## What needs to be done
All lines of the material below that include the string "atom" are to be copied.

## Dataset records
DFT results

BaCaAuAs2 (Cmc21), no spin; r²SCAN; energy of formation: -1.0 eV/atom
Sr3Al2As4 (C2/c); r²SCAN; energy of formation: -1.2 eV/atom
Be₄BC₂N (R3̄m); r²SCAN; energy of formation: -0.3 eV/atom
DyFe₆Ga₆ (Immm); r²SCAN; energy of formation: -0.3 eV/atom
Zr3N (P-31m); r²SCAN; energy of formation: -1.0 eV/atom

--

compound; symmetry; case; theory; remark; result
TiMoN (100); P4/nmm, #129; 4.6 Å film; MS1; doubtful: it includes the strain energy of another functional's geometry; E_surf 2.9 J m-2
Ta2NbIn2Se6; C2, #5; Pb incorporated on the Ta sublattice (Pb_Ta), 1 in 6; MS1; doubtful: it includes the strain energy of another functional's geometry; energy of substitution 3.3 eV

## Task solution
BaCaAuAs2 (Cmc21), no spin; r²SCAN; energy of formation: -1.0 eV/atom
Sr3Al2As4 (C2/c); r²SCAN; energy of formation: -1.2 eV/atom
Be₄BC₂N (R3̄m); r²SCAN; energy of formation: -0.3 eV/atom
DyFe₆Ga₆ (Immm); r²SCAN; energy of formation: -0.3 eV/atom
Zr3N (P-31m); r²SCAN; energy of formation: -1.0 eV/atom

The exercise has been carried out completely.